(Exercise requirements) Since the entries below must stay intact, return each one exactly.

──────── Provided records ────────

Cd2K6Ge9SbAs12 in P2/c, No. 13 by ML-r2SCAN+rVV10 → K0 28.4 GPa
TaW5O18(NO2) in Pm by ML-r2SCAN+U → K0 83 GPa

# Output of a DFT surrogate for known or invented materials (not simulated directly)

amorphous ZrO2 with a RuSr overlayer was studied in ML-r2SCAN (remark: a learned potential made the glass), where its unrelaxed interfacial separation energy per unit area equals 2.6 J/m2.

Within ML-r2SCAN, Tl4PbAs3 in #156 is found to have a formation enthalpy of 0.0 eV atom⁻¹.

────────

(Task output)
Cd2K6Ge9SbAs12 in P2/c, No. 13 by ML-r2SCAN+rVV10 → K0 28.4 GPa
TaW5O18(NO2) in Pm by ML-r2SCAN+U → K0 83 GPa

# Output of a DFT surrogate for known or invented materials (not simulated directly)

amorphous ZrO2 with a RuSr overlayer was studied in ML-r2SCAN (remark: a learned potential made the glass), where its unrelaxed interfacial separation energy per unit area equals 2.6 J/m2.

Within ML-r2SCAN, Tl4PbAs3 in #156 is found to have a formation enthalpy of 0.0 eV atom⁻¹.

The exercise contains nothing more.